What to work on:
Copy every record exactly as it appears in the data below.

________

{"formula": "Pt3Sn (111) contact to ML ZrSe2", "xc": "ML-r²SCAN+rVV10 with HSE06 band edges", "remark": "this method failed a lab check", "n-type Schottky barrier [eV]": 0.33}
{"formula": "Pd (111) contact to ML SnO", "xc": "ML-r²SCAN+rVV10 with HSE06 band edges", "remark": "this method failed a lab check", "n-type Schottky barrier [eV]": 1.89}
{"formula": "Ti (0001) contact to ML MoS2", "xc": "ML-r²SCAN+rVV10 with HSE06 band edges", "remark": "this method failed a lab check", "n-type Schottky barrier [eV]": 0.88}
{"formula": "Cu (110) contact to ML InSe", "xc": "ML-r²SCAN+rVV10 with HSE06 band edges", "remark": "this method failed a lab check", "n-type Schottky barrier [eV]": 0.18}
{"formula": "monolayer BiOCl on NiSi2(110)", "xc": "ML-r²SCAN+rVV10 with HSE06 band edges", "remark": "this method failed a lab check", "n-type Schottky barrier [eV]": -0.07}
{"formula": "TaS2 contact to ML WSe2", "xc": "ML-r²SCAN+rVV10 with HSE06 band edges", "remark": "this method failed a lab check", "n-type Schottky barrier [eV]": 1.94}
{"formula": "IrTe2 contact to ML HfSe2", "xc": "ML-r²SCAN+rVV10 with HSE06 band edges", "remark": "this method failed a lab check", "n-type Schottky barrier [eV]": 0.30}
{"formula": "Tl (10-10) contact to ML BiOCl", "xc": "ML-r²SCAN+rVV10 with HSE06 band edges", "remark": "this method failed a lab check", "n-type Schottky barrier [eV]": -0.38}
{"formula": "Cu (111) contact to ML ZrS3", "xc": "ML-r²SCAN+rVV10 with HSE06 band edges", "remark": "this method failed a lab check", "n-type Schottky barrier [eV]": 0.15}
{"formula": "Al (111) contact to ML α-In2Se3 (octahedral In down)", "xc": "ML-r²SCAN+rVV10 with HSE06 band edges", "remark": "this method failed a lab check", "n-type Schottky barrier [eV]": -0.44}
{"formula": "monolayer α-In2Se3 (tetrahedral In down) on Ni(111)", "xc": "ML-r²SCAN+rVV10 with HSE06 band edges", "remark": "this method failed a lab check", "n-type Schottky barrier [eV]": 0.25}
{"formula": "Sn (101) contact to ML SnS2", "xc": "ML-r²SCAN+rVV10 with HSE06 band edges", "remark": "this method failed a lab check", "n-type Schottky barrier [eV]": 0.19}
{"formula": "TiC (100) contact to ML SnSe2", "xc": "ML-r²SCAN+rVV10 with HSE06 band edges", "remark": "this method failed a lab check", "n-type Schottky barrier [eV]": 0.08}
{"formula": "HfSiS contact to ML MoSe2", "xc": "ML-r²SCAN+rVV10 with HSE06 band edges", "remark": "this method failed a lab check", "n-type Schottky barrier [eV]": 0.98}
{"formula": "monolayer HfSe2 on Mo(110)", "xc": "ML-r²SCAN+rVV10 with HSE06 band edges", "remark": "this method failed a lab check", "n-type Schottky barrier [eV]": 0.22}
{"formula": "In (001) contact to ML PdSe2", "xc": "ML-r²SCAN+rVV10 with HSE06 band edges", "remark": "this method failed a lab check", "n-type Schottky barrier [eV]": 0.65}
{"formula": "Os (10-10) contact to ML phosphorene", "xc": "ML-r²SCAN+rVV10 with HSE06 band edges", "remark": "this method failed a lab check", "n-type Schottky barrier [eV]": 0.59}
{"formula": "CoSi2 (111) contact to ML PbI2", "xc": "ML-r²SCAN+rVV10 with HSE06 band edges", "remark": "this method failed a lab check", "n-type Schottky barrier [eV]": 0.74}
{"formula": "Fe (110) contact to ML arsenene", "xc": "ML-r²SCAN+rVV10 with HSE06 band edges", "remark": "this method failed a lab check", "n-type Schottky barrier [eV]": 0.79}
{"formula": "monolayer arsenene on TaC(100)", "xc": "ML-r²SCAN+rVV10 with HSE06 band edges", "remark": "this method failed a lab check", "n-type Schottky barrier [eV]": 0.29}
{"formula": "W (111) contact to ML PtTe2", "xc": "ML-r²SCAN+rVV10 with HSE06 band edges", "remark": "this method failed a lab check", "n-type Schottky barrier [eV]": 1.22}
{"formula": "monolayer MoS2 on NiSi2(111)", "xc": "ML-r²SCAN+rVV10 with HSE06 band edges", "remark": "this method failed a lab check", "n-type Schottky barrier [eV]": 0.50}
{"formula": "NiSi2 (111) contact to ML BiOI", "xc": "ML-r²SCAN+rVV10 with HSE06 band edges", "remark": "this method failed a lab check", "n-type Schottky barrier [eV]": -0.25}
{"formula": "Zn (10-10) contact to ML PtTe2", "xc": "ML-r²SCAN+rVV10 with HSE06 band edges", "remark": "this method failed a lab check", "n-type Schottky barrier [eV]": 0.70}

________

Solution to the problem:
{"formula": "Pt3Sn (111) contact to ML ZrSe2", "xc": "ML-r²SCAN+rVV10 with HSE06 band edges", "remark": "this method failed a lab check", "n-type Schottky barrier [eV]": 0.33}
{"formula": "Pd (111) contact to ML SnO", "xc": "ML-r²SCAN+rVV10 with HSE06 band edges", "remark": "this method failed a lab check", "n-type Schottky barrier [eV]": 1.89}
{"formula": "Ti (0001) contact to ML MoS2", "xc": "ML-r²SCAN+rVV10 with HSE06 band edges", "remark": "this method failed a lab check", "n-type Schottky barrier [eV]": 0.88}
{"formula": "Cu (110) contact to ML InSe", "xc": "ML-r²SCAN+rVV10 with HSE06 band edges", "remark": "this method failed a lab check", "n-type Schottky barrier [eV]": 0.18}
{"formula": "monolayer BiOCl on NiSi2(110)", "xc": "ML-r²SCAN+rVV10 with HSE06 band edges", "remark": "this method failed a lab check", "n-type Schottky barrier [eV]": -0.07}
{"formula": "TaS2 contact to ML WSe2", "xc": "ML-r²SCAN+rVV10 with HSE06 band edges", "remark": "this method failed a lab check", "n-type Schottky barrier [eV]": 1.94}
{"formula": "IrTe2 contact to ML HfSe2", "xc": "ML-r²SCAN+rVV10 with HSE06 band edges", "remark": "this method failed a lab check", "n-type Schottky barrier [eV]": 0.30}
{"formula": "Tl (10-10) contact to ML BiOCl", "xc": "ML-r²SCAN+rVV10 with HSE06 band edges", "remark": "this method failed a lab check", "n-type Schottky barrier [eV]": -0.38}
{"formula": "Cu (111) contact to ML ZrS3", "xc": "ML-r²SCAN+rVV10 with HSE06 band edges", "remark": "this method failed a lab check", "n-type Schottky barrier [eV]": 0.15}
{"formula": "Al (111) contact to ML α-In2Se3 (octahedral In down)", "xc": "ML-r²SCAN+rVV10 with HSE06 band edges", "remark": "this method failed a lab check", "n-type Schottky barrier [eV]": -0.44}
{"formula": "monolayer α-In2Se3 (tetrahedral In down) on Ni(111)", "xc": "ML-r²SCAN+rVV10 with HSE06 band edges", "remark": "this method failed a lab check", "n-type Schottky barrier [eV]": 0.25}
{"formula": "Sn (101) contact to ML SnS2", "xc": "ML-r²SCAN+rVV10 with HSE06 band edges", "remark": "this method failed a lab check", "n-type Schottky barrier [eV]": 0.19}
{"formula": "TiC (100) contact to ML SnSe2", "xc": "ML-r²SCAN+rVV10 with HSE06 band edges", "remark": "this method failed a lab check", "n-type Schottky barrier [eV]": 0.08}
{"formula": "HfSiS contact to ML MoSe2", "xc": "ML-r²SCAN+rVV10 with HSE06 band edges", "remark": "this method failed a lab check", "n-type Schottky barrier [eV]": 0.98}
{"formula": "monolayer HfSe2 on Mo(110)", "xc": "ML-r²SCAN+rVV10 with HSE06 band edges", "remark": "this method failed a lab check", "n-type Schottky barrier [eV]": 0.22}
{"formula": "In (001) contact to ML PdSe2", "xc": "ML-r²SCAN+rVV10 with HSE06 band edges", "remark": "this method failed a lab check", "n-type Schottky barrier [eV]": 0.65}
{"formula": "Os (10-10) contact to ML phosphorene", "xc": "ML-r²SCAN+rVV10 with HSE06 band edges", "remark": "this method failed a lab check", "n-type Schottky barrier [eV]": 0.59}
{"formula": "CoSi2 (111) contact to ML PbI2", "xc": "ML-r²SCAN+rVV10 with HSE06 band edges", "remark": "this method failed a lab check", "n-type Schottky barrier [eV]": 0.74}
{"formula": "Fe (110) contact to ML arsenene", "xc": "ML-r²SCAN+rVV10 with HSE06 band edges", "remark": "this method failed a lab check", "n-type Schottky barrier [eV]": 0.79}
{"formula": "monolayer arsenene on TaC(100)", "xc": "ML-r²SCAN+rVV10 with HSE06 band edges", "remark": "this method failed a lab check", "n-type Schottky barrier [eV]": 0.29}
{"formula": "W (111) contact to ML PtTe2", "xc": "ML-r²SCAN+rVV10 with HSE06 band edges", "remark": "this method failed a lab check", "n-type Schottky barrier [eV]": 1.22}
{"formula": "monolayer MoS2 on NiSi2(111)", "xc": "ML-r²SCAN+rVV10 with HSE06 band edges", "remark": "this method failed a lab check", "n-type Schottky barrier [eV]": 0.50}
{"formula": "NiSi2 (111) contact to ML BiOI", "xc": "ML-r²SCAN+rVV10 with HSE06 band edges", "remark": "this method failed a lab check", "n-type Schottky barrier [eV]": -0.25}
{"formula": "Zn (10-10) contact to ML PtTe2", "xc": "ML-r²SCAN+rVV10 with HSE06 band edges", "remark": "this method failed a lab check", "n-type Schottky barrier [eV]": 0.70}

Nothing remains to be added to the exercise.